TASK DIRECTIONS:
Beginning with the first line, transcribe the entries below exactly through the line containing "- the first transition", inclusive.

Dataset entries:
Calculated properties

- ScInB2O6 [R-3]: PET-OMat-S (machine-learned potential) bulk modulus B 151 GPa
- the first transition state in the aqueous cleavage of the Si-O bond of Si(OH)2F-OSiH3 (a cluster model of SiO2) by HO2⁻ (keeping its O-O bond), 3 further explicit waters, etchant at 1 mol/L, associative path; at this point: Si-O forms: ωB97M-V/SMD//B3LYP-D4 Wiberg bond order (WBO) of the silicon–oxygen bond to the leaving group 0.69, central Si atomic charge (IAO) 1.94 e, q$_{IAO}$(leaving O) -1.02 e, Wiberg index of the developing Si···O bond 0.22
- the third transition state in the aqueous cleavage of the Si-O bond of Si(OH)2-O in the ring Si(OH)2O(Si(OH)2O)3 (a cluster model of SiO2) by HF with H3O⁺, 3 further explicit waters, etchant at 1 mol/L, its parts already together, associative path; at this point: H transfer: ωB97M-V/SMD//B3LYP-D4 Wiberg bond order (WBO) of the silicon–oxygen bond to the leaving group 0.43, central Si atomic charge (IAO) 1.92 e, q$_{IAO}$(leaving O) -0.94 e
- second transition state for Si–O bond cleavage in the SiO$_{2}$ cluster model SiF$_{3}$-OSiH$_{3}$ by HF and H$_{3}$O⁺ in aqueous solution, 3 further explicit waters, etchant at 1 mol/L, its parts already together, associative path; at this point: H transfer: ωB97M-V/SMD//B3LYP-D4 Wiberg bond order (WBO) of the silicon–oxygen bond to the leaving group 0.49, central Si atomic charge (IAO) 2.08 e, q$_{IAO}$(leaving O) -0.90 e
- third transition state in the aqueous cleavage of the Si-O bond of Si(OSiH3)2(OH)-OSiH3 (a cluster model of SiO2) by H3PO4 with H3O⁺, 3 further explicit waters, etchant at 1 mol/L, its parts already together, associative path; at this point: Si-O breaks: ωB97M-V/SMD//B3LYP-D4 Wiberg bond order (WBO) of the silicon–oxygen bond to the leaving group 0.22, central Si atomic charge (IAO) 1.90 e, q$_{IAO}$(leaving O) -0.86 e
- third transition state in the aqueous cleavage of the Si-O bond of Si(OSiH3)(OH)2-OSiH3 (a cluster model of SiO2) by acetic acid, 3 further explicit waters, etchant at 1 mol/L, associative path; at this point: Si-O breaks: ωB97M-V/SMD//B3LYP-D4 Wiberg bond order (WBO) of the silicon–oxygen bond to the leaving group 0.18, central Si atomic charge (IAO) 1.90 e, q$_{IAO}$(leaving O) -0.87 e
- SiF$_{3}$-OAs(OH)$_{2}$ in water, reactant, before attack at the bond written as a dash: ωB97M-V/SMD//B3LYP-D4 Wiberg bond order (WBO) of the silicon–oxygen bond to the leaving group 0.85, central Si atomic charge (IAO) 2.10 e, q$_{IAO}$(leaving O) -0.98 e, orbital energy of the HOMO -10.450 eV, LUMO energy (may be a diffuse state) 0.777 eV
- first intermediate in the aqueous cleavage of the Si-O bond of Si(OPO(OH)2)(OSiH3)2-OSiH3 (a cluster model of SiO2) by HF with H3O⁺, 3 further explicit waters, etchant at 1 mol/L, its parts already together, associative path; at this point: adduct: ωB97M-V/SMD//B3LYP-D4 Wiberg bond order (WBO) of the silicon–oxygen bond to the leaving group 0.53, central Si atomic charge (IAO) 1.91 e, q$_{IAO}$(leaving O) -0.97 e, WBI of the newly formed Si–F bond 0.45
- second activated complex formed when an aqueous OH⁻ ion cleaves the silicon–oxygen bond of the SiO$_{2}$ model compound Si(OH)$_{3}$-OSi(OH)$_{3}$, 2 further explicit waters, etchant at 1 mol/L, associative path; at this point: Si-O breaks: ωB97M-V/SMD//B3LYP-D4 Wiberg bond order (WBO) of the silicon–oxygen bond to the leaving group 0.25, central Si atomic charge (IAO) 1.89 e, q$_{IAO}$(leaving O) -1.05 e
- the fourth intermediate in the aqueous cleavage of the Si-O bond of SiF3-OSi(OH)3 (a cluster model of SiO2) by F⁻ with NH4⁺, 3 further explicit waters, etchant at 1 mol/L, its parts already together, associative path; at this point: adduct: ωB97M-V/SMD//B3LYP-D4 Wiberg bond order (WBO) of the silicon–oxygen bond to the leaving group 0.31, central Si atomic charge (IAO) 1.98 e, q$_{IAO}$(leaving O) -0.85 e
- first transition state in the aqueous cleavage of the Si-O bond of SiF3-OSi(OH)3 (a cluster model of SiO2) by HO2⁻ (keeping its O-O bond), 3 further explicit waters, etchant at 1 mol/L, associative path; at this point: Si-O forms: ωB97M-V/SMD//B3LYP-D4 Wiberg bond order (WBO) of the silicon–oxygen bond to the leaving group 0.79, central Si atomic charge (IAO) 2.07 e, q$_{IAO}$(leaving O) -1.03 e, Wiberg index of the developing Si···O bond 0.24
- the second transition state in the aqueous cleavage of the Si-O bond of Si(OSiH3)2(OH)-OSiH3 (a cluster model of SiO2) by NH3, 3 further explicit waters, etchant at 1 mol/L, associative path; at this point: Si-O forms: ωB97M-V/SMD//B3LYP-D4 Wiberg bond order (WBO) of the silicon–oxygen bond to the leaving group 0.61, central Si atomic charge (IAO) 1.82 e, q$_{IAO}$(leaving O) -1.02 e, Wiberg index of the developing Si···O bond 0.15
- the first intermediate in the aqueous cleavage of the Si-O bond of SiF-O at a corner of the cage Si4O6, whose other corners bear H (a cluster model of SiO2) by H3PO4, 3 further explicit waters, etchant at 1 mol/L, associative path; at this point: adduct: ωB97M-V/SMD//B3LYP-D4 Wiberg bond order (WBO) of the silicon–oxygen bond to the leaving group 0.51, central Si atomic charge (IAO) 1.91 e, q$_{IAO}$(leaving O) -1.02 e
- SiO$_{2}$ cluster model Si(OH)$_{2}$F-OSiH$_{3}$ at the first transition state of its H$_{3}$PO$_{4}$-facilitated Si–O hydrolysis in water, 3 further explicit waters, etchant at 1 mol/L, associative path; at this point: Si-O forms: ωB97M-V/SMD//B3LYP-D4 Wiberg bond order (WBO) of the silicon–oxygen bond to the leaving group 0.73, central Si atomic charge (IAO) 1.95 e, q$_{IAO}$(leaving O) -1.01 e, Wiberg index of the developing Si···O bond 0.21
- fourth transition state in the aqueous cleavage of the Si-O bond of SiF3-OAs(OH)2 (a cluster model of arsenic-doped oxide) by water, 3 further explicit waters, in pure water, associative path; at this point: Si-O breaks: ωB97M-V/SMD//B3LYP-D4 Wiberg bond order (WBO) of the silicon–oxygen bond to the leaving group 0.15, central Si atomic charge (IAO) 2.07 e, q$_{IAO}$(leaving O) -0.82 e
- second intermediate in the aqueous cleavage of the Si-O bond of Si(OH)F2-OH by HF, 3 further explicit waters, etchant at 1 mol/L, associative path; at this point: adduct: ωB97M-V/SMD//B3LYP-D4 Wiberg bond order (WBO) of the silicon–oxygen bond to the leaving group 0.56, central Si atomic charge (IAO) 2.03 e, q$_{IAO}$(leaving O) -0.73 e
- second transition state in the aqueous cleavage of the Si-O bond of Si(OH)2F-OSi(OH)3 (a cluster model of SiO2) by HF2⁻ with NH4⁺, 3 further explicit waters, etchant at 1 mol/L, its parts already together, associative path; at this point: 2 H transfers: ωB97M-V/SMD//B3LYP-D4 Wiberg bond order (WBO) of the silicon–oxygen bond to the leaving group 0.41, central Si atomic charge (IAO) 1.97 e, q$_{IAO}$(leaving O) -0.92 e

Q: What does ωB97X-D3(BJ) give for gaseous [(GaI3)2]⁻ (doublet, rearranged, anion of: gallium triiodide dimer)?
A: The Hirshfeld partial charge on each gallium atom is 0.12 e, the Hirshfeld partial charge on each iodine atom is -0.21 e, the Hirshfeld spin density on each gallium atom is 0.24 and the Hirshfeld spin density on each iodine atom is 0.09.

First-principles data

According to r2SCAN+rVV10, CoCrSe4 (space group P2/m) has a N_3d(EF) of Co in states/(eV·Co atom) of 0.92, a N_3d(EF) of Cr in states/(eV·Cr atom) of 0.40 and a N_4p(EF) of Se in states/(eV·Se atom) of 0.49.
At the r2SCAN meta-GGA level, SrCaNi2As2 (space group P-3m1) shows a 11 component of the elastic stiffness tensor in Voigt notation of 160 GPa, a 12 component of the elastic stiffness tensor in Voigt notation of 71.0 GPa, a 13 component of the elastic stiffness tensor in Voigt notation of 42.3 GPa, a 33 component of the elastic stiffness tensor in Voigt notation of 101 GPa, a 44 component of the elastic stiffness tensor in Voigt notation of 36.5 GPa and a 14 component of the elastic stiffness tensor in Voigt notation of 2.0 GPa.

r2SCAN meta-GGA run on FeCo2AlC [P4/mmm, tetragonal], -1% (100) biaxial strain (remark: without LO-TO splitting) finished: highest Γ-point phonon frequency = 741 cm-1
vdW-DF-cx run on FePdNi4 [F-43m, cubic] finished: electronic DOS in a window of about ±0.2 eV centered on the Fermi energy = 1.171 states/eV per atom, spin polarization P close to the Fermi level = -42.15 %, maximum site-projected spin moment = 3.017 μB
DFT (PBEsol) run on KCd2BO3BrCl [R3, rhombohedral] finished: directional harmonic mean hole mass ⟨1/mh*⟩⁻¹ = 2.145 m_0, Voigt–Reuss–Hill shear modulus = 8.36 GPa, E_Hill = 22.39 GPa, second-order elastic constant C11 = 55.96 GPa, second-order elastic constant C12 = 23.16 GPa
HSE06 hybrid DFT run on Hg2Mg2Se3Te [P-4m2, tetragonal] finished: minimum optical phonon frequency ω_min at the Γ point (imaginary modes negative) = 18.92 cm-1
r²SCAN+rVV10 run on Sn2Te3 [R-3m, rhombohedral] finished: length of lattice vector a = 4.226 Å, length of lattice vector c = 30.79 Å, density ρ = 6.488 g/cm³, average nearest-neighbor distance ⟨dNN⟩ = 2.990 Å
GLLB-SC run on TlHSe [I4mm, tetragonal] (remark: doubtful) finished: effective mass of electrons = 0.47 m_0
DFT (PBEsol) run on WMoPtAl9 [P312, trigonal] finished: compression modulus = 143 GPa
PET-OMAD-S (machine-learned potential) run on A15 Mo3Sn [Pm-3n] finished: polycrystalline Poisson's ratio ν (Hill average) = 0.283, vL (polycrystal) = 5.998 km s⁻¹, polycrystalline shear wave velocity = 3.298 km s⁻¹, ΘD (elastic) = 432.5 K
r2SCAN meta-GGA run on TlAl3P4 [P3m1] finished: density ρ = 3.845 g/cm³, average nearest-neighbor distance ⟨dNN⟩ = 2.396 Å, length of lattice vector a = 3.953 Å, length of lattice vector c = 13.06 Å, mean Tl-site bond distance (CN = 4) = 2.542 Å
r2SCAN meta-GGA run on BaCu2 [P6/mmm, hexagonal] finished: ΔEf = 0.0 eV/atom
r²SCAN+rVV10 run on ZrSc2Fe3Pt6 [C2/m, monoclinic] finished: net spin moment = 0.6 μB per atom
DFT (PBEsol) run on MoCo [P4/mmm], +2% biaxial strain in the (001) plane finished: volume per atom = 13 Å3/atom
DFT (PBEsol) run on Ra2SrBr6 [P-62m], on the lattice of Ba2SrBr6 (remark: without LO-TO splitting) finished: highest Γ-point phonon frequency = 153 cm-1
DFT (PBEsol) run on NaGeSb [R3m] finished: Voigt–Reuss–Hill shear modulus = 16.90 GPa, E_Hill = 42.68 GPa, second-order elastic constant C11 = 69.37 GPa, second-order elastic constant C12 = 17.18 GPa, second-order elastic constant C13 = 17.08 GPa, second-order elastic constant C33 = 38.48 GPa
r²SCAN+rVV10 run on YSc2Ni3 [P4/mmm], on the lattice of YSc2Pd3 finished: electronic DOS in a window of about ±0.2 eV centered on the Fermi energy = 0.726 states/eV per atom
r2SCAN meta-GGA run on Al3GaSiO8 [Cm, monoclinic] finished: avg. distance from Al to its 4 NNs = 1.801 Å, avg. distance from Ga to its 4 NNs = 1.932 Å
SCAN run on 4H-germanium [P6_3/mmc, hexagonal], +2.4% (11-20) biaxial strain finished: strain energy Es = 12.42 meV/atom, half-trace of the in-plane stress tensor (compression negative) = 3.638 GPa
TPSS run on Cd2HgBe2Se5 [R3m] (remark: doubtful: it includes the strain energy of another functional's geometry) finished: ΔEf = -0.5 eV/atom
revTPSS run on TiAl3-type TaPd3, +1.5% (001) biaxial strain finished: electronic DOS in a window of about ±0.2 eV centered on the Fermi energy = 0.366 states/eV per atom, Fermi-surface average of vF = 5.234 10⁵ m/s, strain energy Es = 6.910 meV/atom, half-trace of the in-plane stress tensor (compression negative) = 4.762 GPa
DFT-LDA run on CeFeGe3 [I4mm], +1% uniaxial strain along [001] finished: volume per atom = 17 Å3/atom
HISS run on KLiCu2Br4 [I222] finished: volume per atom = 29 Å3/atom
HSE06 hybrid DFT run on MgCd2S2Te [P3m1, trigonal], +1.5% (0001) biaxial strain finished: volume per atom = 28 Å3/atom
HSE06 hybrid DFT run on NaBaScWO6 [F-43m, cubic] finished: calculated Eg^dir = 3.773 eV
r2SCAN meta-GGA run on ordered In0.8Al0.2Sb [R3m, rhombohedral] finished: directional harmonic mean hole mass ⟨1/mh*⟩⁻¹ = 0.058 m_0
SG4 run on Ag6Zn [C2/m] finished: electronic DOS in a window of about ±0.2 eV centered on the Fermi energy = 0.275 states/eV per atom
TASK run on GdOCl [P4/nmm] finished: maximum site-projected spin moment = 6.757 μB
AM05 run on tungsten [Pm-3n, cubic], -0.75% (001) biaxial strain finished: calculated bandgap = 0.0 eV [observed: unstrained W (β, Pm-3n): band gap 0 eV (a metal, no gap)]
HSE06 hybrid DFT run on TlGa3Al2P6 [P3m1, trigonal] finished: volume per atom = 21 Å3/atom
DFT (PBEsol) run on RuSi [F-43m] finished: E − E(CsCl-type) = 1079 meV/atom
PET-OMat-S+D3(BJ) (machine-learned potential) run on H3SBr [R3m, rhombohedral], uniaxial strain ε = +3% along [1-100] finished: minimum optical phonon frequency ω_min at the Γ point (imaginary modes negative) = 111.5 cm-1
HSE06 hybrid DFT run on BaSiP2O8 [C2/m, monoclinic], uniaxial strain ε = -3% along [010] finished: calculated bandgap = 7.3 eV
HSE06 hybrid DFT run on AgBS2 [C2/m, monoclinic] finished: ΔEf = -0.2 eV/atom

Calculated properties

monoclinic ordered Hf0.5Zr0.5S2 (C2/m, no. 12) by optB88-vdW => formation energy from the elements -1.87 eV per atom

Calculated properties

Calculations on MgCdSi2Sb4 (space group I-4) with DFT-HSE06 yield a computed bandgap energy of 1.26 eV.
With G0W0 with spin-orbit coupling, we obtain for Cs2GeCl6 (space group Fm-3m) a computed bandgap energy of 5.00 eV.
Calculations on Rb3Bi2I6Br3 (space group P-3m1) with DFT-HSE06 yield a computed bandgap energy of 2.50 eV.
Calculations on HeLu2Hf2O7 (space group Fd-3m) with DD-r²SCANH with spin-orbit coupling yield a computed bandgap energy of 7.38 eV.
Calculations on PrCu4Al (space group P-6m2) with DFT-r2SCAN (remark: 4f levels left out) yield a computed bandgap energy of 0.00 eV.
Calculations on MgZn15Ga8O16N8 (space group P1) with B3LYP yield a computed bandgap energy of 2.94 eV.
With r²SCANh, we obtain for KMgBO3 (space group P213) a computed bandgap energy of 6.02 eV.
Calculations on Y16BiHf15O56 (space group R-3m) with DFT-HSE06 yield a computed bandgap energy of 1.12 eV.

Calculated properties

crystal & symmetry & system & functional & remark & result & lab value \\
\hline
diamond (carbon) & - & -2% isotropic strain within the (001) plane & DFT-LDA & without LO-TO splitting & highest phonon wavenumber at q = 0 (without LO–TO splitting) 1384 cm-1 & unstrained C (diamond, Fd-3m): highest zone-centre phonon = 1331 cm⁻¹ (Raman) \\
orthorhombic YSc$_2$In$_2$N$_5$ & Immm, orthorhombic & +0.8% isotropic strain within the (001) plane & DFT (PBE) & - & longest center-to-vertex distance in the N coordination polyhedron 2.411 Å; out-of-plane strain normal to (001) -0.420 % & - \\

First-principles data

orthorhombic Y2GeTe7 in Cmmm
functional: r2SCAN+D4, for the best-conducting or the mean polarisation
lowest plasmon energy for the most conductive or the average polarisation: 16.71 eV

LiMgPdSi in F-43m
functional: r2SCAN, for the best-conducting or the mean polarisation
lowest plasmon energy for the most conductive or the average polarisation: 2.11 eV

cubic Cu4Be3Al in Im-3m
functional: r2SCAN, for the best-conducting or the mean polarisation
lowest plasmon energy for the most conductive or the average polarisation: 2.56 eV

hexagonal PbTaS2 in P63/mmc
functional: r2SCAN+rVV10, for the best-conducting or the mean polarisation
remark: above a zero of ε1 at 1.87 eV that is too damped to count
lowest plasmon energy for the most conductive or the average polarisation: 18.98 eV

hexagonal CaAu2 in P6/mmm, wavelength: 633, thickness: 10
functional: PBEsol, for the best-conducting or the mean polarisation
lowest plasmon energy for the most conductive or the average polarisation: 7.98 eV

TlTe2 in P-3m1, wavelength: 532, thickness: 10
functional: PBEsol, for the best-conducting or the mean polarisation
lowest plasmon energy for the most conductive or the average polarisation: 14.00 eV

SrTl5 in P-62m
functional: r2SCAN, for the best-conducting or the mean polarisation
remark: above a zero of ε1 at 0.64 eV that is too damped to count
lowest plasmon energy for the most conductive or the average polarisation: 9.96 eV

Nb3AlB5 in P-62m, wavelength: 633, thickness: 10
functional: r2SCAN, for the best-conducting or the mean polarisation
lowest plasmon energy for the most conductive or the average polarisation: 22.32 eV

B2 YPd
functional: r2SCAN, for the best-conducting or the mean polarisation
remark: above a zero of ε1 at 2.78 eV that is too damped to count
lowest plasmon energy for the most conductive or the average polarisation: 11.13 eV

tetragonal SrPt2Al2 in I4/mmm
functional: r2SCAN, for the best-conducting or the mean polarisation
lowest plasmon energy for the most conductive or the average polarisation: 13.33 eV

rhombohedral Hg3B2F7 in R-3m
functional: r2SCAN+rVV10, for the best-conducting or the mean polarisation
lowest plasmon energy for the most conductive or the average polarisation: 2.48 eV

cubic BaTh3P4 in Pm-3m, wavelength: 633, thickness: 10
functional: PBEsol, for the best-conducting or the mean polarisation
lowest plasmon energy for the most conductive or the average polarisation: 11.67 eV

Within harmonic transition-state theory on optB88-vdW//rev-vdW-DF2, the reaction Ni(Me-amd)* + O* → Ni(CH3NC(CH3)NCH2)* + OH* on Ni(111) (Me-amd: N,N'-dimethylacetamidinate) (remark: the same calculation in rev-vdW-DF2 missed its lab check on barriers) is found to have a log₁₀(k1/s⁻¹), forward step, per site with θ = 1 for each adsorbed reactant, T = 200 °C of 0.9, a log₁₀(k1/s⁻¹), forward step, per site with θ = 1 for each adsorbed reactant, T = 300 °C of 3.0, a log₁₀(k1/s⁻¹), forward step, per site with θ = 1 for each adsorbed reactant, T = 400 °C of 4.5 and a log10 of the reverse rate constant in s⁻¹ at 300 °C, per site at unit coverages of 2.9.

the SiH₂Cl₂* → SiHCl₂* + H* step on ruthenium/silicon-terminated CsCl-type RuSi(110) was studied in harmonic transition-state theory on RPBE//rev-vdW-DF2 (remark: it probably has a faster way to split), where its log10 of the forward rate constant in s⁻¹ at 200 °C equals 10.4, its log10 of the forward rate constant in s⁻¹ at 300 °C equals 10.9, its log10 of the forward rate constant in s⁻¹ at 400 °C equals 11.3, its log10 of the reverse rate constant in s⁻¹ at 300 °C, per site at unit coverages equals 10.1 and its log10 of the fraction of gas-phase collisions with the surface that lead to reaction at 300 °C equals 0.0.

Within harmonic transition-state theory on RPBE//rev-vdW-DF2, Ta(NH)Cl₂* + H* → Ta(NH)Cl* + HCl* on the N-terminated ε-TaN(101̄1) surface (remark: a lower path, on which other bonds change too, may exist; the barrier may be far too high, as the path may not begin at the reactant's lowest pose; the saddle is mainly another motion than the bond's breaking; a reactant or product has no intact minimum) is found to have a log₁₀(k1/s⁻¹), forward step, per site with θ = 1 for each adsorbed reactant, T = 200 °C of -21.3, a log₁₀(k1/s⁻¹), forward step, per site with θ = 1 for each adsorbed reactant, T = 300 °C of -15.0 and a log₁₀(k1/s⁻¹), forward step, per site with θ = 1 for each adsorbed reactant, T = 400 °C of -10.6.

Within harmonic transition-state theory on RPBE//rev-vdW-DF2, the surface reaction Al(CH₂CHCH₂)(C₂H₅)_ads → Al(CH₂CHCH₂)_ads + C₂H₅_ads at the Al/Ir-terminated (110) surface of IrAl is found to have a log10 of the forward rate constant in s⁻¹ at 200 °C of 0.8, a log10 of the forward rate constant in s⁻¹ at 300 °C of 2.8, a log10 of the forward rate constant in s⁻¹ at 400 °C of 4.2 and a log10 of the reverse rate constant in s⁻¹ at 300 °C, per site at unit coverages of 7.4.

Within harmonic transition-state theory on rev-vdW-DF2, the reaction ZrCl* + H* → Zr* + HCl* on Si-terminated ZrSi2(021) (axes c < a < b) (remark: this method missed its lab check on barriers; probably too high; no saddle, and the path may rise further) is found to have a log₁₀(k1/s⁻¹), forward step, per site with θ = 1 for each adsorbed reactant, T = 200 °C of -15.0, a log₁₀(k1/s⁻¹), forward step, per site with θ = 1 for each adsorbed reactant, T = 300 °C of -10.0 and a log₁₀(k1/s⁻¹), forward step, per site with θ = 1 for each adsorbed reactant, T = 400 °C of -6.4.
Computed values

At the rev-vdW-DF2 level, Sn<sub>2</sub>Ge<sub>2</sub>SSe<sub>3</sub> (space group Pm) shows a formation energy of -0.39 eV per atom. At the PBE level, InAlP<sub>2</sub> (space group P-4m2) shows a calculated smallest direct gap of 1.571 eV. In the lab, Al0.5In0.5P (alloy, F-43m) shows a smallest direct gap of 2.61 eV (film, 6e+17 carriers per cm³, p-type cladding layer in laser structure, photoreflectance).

RESULT OF THE TASK:
Calculated properties

- ScInB2O6 [R-3]: PET-OMat-S (machine-learned potential) bulk modulus B 151 GPa
- the first transition state in the aqueous cleavage of the Si-O bond of Si(OH)2F-OSiH3 (a cluster model of SiO2) by HO2⁻ (keeping its O-O bond), 3 further explicit waters, etchant at 1 mol/L, associative path; at this point: Si-O forms: ωB97M-V/SMD//B3LYP-D4 Wiberg bond order (WBO) of the silicon–oxygen bond to the leaving group 0.69, central Si atomic charge (IAO) 1.94 e, q$_{IAO}$(leaving O) -1.02 e, Wiberg index of the developing Si···O bond 0.22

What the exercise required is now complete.